= DIRECTIONS FOR THIS TASK =
Select every line containing the word "atom" from the material, and copy those lines.

-- GIVEN MATERIAL follows --

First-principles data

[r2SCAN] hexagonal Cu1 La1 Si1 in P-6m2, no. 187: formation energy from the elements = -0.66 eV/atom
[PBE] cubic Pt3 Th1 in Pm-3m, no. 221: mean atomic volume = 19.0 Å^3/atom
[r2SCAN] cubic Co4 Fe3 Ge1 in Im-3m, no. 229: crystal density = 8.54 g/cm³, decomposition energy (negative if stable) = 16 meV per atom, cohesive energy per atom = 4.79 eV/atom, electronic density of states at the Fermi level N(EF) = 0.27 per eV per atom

-- GIVEN MATERIAL concluded --

= SOLUTION TO THIS TASK =
[r2SCAN] hexagonal Cu1 La1 Si1 in P-6m2, no. 187: formation energy from the elements = -0.66 eV/atom
[PBE] cubic Pt3 Th1 in Pm-3m, no. 221: mean atomic volume = 19.0 Å^3/atom
[r2SCAN] cubic Co4 Fe3 Ge1 in Im-3m, no. 229: crystal density = 8.54 g/cm³, decomposition energy (negative if stable) = 16 meV per atom, cohesive energy per atom = 4.79 eV/atom, electronic density of states at the Fermi level N(EF) = 0.27 per eV per atom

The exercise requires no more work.